WORK ITEM:
The word "GaGeTe" may appear in some lines of the data; copy every such line.

ENTRIES SHOWN:
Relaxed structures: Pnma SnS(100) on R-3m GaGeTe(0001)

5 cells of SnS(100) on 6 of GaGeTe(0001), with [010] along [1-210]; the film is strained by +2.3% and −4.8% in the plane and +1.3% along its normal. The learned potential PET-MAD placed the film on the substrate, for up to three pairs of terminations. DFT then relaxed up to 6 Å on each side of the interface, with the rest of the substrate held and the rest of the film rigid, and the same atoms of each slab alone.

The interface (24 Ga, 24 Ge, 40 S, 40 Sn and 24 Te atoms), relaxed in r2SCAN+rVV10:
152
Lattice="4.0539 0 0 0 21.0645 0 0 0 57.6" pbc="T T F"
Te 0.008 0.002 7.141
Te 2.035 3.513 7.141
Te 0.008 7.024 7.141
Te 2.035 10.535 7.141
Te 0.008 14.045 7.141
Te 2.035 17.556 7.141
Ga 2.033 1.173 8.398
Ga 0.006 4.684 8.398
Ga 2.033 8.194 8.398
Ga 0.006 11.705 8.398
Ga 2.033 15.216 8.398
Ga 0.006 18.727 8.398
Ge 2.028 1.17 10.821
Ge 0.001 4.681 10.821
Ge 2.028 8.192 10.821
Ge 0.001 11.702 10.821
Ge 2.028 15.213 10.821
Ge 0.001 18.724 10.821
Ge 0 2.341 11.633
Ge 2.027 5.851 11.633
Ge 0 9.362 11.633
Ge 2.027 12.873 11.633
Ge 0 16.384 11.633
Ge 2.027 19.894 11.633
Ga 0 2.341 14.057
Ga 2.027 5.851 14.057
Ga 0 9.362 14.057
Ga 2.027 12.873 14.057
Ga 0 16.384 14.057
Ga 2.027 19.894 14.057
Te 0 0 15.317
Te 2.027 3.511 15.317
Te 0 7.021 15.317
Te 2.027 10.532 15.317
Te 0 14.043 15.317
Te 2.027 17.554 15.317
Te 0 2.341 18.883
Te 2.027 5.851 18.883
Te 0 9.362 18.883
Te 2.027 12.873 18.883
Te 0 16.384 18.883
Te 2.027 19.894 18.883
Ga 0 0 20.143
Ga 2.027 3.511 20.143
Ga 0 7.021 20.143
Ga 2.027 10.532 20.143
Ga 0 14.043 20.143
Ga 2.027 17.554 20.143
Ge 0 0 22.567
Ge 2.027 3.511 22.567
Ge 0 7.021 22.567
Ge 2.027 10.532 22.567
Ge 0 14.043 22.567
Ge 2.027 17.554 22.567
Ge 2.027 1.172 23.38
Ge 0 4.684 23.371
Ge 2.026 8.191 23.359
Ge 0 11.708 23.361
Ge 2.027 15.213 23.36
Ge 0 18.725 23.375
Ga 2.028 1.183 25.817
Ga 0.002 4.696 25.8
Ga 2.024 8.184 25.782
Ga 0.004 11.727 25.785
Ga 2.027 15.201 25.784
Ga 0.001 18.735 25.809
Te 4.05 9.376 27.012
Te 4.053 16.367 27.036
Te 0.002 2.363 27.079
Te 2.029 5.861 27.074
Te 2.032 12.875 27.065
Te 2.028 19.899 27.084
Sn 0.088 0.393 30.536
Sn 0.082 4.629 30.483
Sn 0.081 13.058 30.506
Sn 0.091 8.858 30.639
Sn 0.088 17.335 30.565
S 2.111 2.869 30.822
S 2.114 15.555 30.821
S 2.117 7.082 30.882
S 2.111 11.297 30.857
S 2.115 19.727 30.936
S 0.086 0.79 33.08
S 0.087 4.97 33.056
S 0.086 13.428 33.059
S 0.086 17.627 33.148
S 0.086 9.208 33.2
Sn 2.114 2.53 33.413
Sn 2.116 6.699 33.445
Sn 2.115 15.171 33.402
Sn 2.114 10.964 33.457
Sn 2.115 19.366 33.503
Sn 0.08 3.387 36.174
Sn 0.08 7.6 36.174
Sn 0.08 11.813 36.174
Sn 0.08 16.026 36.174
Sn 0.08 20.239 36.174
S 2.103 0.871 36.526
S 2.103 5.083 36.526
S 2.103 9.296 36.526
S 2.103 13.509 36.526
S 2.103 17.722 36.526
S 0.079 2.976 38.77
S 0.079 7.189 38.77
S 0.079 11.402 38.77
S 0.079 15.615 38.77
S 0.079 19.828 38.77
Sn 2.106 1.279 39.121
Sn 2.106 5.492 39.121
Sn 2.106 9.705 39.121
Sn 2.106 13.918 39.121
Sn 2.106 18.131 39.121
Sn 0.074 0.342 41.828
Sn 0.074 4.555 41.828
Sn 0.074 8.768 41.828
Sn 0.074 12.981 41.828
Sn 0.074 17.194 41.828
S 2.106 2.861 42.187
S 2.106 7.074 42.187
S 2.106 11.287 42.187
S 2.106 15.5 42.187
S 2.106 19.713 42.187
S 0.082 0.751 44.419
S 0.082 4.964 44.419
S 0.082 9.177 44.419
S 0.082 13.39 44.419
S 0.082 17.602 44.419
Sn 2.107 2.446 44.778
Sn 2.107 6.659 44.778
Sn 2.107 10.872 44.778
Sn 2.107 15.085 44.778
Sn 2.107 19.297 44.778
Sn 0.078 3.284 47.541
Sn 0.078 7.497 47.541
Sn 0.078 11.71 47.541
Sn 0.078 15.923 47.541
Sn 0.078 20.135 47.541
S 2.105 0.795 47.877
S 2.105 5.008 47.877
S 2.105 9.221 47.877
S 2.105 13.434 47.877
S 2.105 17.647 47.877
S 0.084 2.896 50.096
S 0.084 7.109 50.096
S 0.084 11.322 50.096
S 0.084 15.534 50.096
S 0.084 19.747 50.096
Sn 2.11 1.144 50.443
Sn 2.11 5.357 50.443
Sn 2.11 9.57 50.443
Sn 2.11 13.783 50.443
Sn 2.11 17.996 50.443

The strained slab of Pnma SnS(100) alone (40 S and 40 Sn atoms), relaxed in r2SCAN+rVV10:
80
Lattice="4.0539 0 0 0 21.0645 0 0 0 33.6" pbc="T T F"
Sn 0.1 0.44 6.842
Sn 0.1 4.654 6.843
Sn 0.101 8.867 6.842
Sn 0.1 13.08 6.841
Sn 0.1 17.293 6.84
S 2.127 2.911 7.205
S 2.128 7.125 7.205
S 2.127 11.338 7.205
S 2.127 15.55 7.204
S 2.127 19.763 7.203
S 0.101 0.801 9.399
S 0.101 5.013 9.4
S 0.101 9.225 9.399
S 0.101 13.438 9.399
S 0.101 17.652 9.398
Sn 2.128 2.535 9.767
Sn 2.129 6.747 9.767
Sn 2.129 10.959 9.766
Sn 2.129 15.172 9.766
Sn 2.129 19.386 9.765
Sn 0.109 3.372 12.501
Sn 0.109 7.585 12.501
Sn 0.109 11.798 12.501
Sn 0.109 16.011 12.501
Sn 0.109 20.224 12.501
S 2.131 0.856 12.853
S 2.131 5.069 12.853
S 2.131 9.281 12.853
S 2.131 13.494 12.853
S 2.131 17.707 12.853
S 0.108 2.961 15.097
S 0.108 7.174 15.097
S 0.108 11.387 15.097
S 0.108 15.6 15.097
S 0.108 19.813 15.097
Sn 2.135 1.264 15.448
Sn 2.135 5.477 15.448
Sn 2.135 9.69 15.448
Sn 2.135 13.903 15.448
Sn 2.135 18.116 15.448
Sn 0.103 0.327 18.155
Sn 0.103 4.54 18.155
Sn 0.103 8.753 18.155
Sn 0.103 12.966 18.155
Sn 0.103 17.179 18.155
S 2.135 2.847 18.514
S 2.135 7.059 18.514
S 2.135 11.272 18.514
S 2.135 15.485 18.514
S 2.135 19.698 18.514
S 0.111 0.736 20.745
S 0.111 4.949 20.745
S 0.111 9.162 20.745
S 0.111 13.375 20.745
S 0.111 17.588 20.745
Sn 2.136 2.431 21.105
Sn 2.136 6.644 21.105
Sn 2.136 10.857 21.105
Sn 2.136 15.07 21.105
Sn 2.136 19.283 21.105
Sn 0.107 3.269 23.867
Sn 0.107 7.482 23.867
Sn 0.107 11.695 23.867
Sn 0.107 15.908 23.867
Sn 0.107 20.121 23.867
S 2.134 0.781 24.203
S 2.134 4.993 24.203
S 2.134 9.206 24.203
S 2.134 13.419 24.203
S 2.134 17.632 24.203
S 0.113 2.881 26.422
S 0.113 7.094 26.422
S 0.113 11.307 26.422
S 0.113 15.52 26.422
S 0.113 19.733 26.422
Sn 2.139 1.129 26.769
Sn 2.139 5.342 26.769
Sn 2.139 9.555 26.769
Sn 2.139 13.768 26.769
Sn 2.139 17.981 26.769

ANSWER SECTION:
Relaxed structures: Pnma SnS(100) on R-3m GaGeTe(0001)
5 cells of SnS(100) on 6 of GaGeTe(0001), with [010] along [1-210]; the film is strained by +2.3% and −4.8% in the plane and +1.3% along its normal. The learned potential PET-MAD placed the film on the substrate, for up to three pairs of terminations. DFT then relaxed up to 6 Å on each side of the interface, with the rest of the substrate held and the rest of the film rigid, and the same atoms of each slab alone.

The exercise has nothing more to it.